Retype, word for word, every line from the one holding "According to r²SCAN, neutral V<sub>Nb</sub>" through the one holding "According to rVV10, a" in the entries below, both included, and only those lines.

Extracted records:
== Segment start ==

DFT results

Within PBEsol, monoclinic Nb₆W in C2/m, no. 12 is found to have a cell volume per atom of 17.1 Å^3/atom. trigonal MgHfF₆ in P3̄1c, no. 163 was studied in r²SCAN, where its cell volume per atom equals 13.1 Å^3/atom. Within PET-OMat-S (machine-learned potential), tetragonal Mn₃Pd₃Pt₂Ni₂ in P4mm, no. 99 is found to have a cell volume per atom of 14.1 Å^3/atom. monoclinic Pt₅Ni₄ in C2/m, no. 12 was studied in PBEsol, where its cell volume per atom equals 13.1 Å^3/atom. Within r²SCAN, Y4SiGeSe2 in Cmmm is found to have a cell volume per atom of 24.6 Å^3/atom. Within rVV10, hexagonal RuCo₃ in P6̄m2, no. 187 is found to have a cell volume per atom of 11.9 Å^3/atom. Pd5SnPb in P4/mmm (+1% uniaxial strain along [001]) was studied in PET-MAD-S 1.6 (machine-learned potential), where its cell volume per atom equals 18.0 Å^3/atom. Within r2SCAN+SOC, trigonal CoPtPd₂Si₅ in P3m1, no. 156 ([0001] axis strained uniaxially by -3%) is found to have a cell volume per atom of 15.1 Å^3/atom. orthorhombic AlBiTe in Cmc2₁, no. 36 was studied in PBEsol, where its cell volume per atom equals 32.1 Å^3/atom. Within MACE-MPA-0 (machine-learned potential), tetragonal CoIn₂S₄ in I4̄, no. 82 is found to have a cell volume per atom of 24.6 Å^3/atom. triclinic C₆H₁₄N₂Te₁₀ in P1̄, no. 2 was studied in rVV10, where its cell volume per atom equals 17.9 Å^3/atom. trigonal Sn₄Si₃Ge in P3m1, no. 156 was studied in PBEsol, where its cell volume per atom equals 27.2 Å^3/atom. Within LDA, tetragonal InCrFCl₂ in P4/mmm, no. 123 (parallel spins) is found to have a cell volume per atom of 19.0 Å^3/atom. Within PBEsol, trigonal Ga₅AlN₂Sb₄ in P3m1, no. 156 is found to have a cell volume per atom of 22.7 Å^3/atom. Within r²SCAN, tetragonal NiPd₂Co in I4/mmm, no. 139 (remark: doubtful: it relaxed to a cell whose proportions differ from the given one's by over 8%) is found to have a cell volume per atom of 13.2 Å^3/atom. Within r²SCAN, chalcopyrite CdSnAs₂ in I4̄2d, no. 122 (-0.75% isotropic strain within the (110) plane) is found to have a cell volume per atom of 28.1 Å^3/atom.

First-principles data

At the SOGGA level, orthorhombic Sr<sub>2</sub>La<sub>2</sub>O<sub>5</sub>(001) [Cmce] (13.6 Å thick film) shows an ionization energy of 3.95 eV.

According to PET-OMat-S (machine-learned potential), the (101) surface of NaFeP [P4/nmm] (13.1 Å film) has a surface energy of 1.05 J/m2.

According to HSE, orthorhombic Cu<sub>2</sub>O<sub>3</sub>(010) [Fdd2] (11.9 Å thick film) has a calculated bandgap energy of 1.42 eV.

At the r2SCAN+rVV10 level, I<sub>Se</sub> in rhombohedral Ag<sub>3</sub>NO<sub>3</sub>Se [R3c] (sublattice concentration 1/4) shows a calculated width of the largest electronic gap close to E<sub>F</sub> of 0.959 eV and a calculated electronic gap between occupied and empty levels of 0.000 eV.

At the GGA-PBEsol level, orthorhombic ThPt<sub>2</sub>Si<sub>2</sub> [Fmmm] shows a Debye temperature (elastic) of 269.2 K.

According to HSE06+D3(BJ), a neutral S-site vacancy (site 5 of 8) in Ta2WVS8 [P3m1] (36-atom supercell, referenced to the pure elements) (remark: doubtful: it includes the strain energy of another functional's geometry) has a formation energy of 1.36 eV.

According to r²SCAN, neutral V<sub>O</sub> (next to 1 Fe) in tetragonal K<sub>2</sub>TiFeO<sub>6</sub> [P4mm] (pure-element reservoirs, 40-atom supercell) (remark: doubtful) has a formation energy of 1.01 eV.

At the vdW-DF-C09 level, As substituting for Se (next to 1 Nb and 2 Ti) in a sheet of Nb2TiSe6 (1 in 18) shows a density of states within about 0.4 eV of the Fermi energy of 0.494 states/eV per atom.

According to r²SCAN, neutral V<sub>Nb</sub> in tetragonal KBa<sub>3</sub>Nb<sub>4</sub>O<sub>12</sub> [P4/mmm] (calculated in a cell of 40 atoms) has a density of states within about 0.4 eV of the Fermi energy of 0.105 states/eV per atom.

At the GGA-PBEsol level, neutral H<sub>i</sub> in monoclinic Nb<sub>2</sub>IrSi<sub>2</sub> [C2/m] (pure-element reservoirs, 30-atom supercell) shows a formation energy of -0.06 eV.

According to rVV10, a sheet of ZrPt2S6 [C2/m] (1 layer) has an EA of 5.02 eV.

At the rVV10+SOC level, Gd<sub>Ta</sub> (site 2 of 2) in 6R-TaSe<sub>2</sub> [R3m] (sublattice concentration 1/8) shows a density of states within about 0.4 eV of the Fermi energy of 0.500 states/eV per atom, a total spin magnetic moment of the cell of 7.243 Bohr magnetons, a largest on-site spin moment of 6.743 Bohr magnetons and a maximum absolute m<sub>orb</sub> over all atomic sites of 0.023 Bohr magnetons.

At the r2SCAN+rVV10 level, a sheet of Hf2Zr2S5Te3 shows a WF of 5.15 eV.

At the r²SCAN level, tetragonal YScAgCu(110) [P4mm] (4.8 Å thick film) shows a WF of 3.32 eV.

At the vdW-DF2 level, Hg<sub>Ga</sub> (site 2 of 4) in monoclinic CdGa<sub>4</sub>P<sub>4</sub>S [Cm] (sublattice concentration 1/12) (remark: doubtful: it includes the strain energy of another functional's geometry) shows a ΔE<sub>sub</sub> of 1.92 eV.

At the r²SCAN level, Cd<sub>In</sub> in monoclinic InGa<sub>4</sub>AlP<sub>6</sub> [C2] (sublattice concentration 1/4) (remark: doubtful) shows a ΔE<sub>sub</sub> of 1.24 eV.

According to GGA-PBEsol, CuAgZnSnS4 [I-4] has an isotropic shear modulus μ (Hill approximation) of 24.07 GPa, a VRH Young's modulus of 65.06 GPa, an alloy formation enthalpy from the I-42m parent compounds Cu<sub>2</sub>ZnSnS<sub>4</sub> and Ag<sub>2</sub>ZnSnS<sub>4</sub> of 2.412 meV/atom, a Poisson's ratio (Voigt–Reuss–Hill average) of 0.352, a longitudinal acoustic velocity (polycrystalline average) of 4.666 km/s and a transverse acoustic velocity v<sub>T</sub> in polycrystalline form of 2.232 km/s.

At the GGA-PBEsol level, hexagonal Hf<sub>4</sub>GaGeC<sub>2</sub> [P-6m2] shows a density of states within about 0.4 eV of the Fermi energy of 0.313 states/eV per atom.

At the r²SCAN level, the (11-20) surface of La2Ni3Ge [P-6m2] (4.1 Å film) shows a calculated bandgap energy of 0.00 eV.

According to LDA, S<sub>O</sub> in tetragonal Fr<sub>2</sub>WOCl<sub>5</sub> [I4mm] (sublattice concentration 1/4) (remark: doubtful: it includes the strain energy of another functional's geometry) has a ΔE<sub>sub</sub> of 2.65 eV.

At the HSE level, neutral Mo<sub>Nb</sub> (next to 4 Mo and 4 Nb) in cubic Nb<sub>2</sub>VMo [F-43m] (calculated in a cell of 32 atoms) shows a density of states within about 0.4 eV of the Fermi energy of 0.940 states/eV per atom.

At the rVV10 level, cubic MgZrPd<sub>2</sub>(110) [Fm-3m] (4.6 Å thick film) (remark: doubtful: it includes the strain energy of another functional's geometry) shows a surface energy of 1.46 J/m2.

At the r²SCAN level, TaCo2Al [Fm-3m] shows an a of 5.921 Å, a ρ<sub>calc</sub> of 10.43 g/cc, an average distance from each atom to its closest neighbor of 2.564 Å and a minimum nearest-neighbour distance of 2.564 Å. As measured, it has a = 5.927 Å (L2_1 (Heusler)).

At the HSE level, monoclinic WNbVCrC<sub>3</sub> [Pm] shows a volume per atom of 10.4 Å³/atom.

== Segment end ==

Output:
According to r²SCAN, neutral V<sub>Nb</sub> in tetragonal KBa<sub>3</sub>Nb<sub>4</sub>O<sub>12</sub> [P4/mmm] (calculated in a cell of 40 atoms) has a density of states within about 0.4 eV of the Fermi energy of 0.105 states/eV per atom.

At the GGA-PBEsol level, neutral H<sub>i</sub> in monoclinic Nb<sub>2</sub>IrSi<sub>2</sub> [C2/m] (pure-element reservoirs, 30-atom supercell) shows a formation energy of -0.06 eV.

According to rVV10, a sheet of ZrPt2S6 [C2/m] (1 layer) has an EA of 5.02 eV.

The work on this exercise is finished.